• **Problem requirements**: Keep to one stretch of the data below, the lines from the one with "Al2 O4 Sm1 is 130" up to and including the one with "Hf1 Rh1 Sb1 is 150", and return that stretch exactly.

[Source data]
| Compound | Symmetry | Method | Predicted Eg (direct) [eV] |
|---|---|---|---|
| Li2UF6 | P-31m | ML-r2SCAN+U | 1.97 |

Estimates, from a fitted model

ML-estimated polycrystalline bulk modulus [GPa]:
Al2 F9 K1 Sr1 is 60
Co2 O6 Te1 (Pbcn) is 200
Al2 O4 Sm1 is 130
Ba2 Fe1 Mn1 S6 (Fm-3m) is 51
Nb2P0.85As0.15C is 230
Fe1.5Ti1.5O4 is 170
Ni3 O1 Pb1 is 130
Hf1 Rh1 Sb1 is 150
==
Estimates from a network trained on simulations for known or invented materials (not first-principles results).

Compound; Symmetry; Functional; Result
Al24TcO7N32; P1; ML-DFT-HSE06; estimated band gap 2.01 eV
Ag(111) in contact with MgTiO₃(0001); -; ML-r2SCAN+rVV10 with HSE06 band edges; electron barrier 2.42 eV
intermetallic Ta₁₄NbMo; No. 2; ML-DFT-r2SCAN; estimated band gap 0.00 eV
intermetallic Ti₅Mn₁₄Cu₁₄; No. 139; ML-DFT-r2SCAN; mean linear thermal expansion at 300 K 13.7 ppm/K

• **Solution to this task**:
Al2 O4 Sm1 is 130
Ba2 Fe1 Mn1 S6 (Fm-3m) is 51
Nb2P0.85As0.15C is 230
Fe1.5Ti1.5O4 is 170
Ni3 O1 Pb1 is 130
Hf1 Rh1 Sb1 is 150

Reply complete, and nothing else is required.